What is required -> The data beneath this task has to be reprinted character for character.

[Saved data entries]
========================

Values estimated by a neural network for known or invented materials (not simulated directly).

- In0.8125Al0.125Ga0.0625As–In0.75Ga0.25As0.8125P0.1875 heterointerface on a (001) In0.625Al0.375As substrate: ML-HSE06+SOC (remark: this method failed a lab check) valence band step from In0.75Ga0.25As0.8125P0.1875 to In0.8125Al0.125Ga0.0625As 0.0 eV
- Al0.375Ga0.625As/Al0.3125Ga0.6875As0.25P0.75 on GaAs(001): ML-HSE06+SOC (remark: this method failed a lab check) valence band step from Al0.3125Ga0.6875As0.25P0.75 to Al0.375Ga0.625As 0.2 eV
- AlSb0.5As0.5–In0.4375Al0.1875Ga0.375As heterointerface on a (110) InP substrate: ML-HSE06+SOC (remark: this method failed a lab check) valence band step from In0.4375Al0.1875Ga0.375As to AlAs0.5Sb0.5 0.1 eV
- In0.25Al0.3125Ga0.4375As0.6875Sb0.3125/AlAs0.4375Sb0.5625 on GaP(110): ML-HSE06+SOC (remark: this method failed a lab check) valence band step from AlAs0.4375Sb0.5625 to In0.25Al0.3125Ga0.4375As0.6875Sb0.3125 0.2 eV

========================

Output for this exercise ->
Values estimated by a neural network for known or invented materials (not simulated directly).

- In0.8125Al0.125Ga0.0625As–In0.75Ga0.25As0.8125P0.1875 heterointerface on a (001) In0.625Al0.375As substrate: ML-HSE06+SOC (remark: this method failed a lab check) valence band step from In0.75Ga0.25As0.8125P0.1875 to In0.8125Al0.125Ga0.0625As 0.0 eV
- Al0.375Ga0.625As/Al0.3125Ga0.6875As0.25P0.75 on GaAs(001): ML-HSE06+SOC (remark: this method failed a lab check) valence band step from Al0.3125Ga0.6875As0.25P0.75 to Al0.375Ga0.625As 0.2 eV
- AlSb0.5As0.5–In0.4375Al0.1875Ga0.375As heterointerface on a (110) InP substrate: ML-HSE06+SOC (remark: this method failed a lab check) valence band step from In0.4375Al0.1875Ga0.375As to AlAs0.5Sb0.5 0.1 eV
- In0.25Al0.3125Ga0.4375As0.6875Sb0.3125/AlAs0.4375Sb0.5625 on GaP(110): ML-HSE06+SOC (remark: this method failed a lab check) valence band step from AlAs0.4375Sb0.5625 to In0.25Al0.3125Ga0.4375As0.6875Sb0.3125 0.2 eV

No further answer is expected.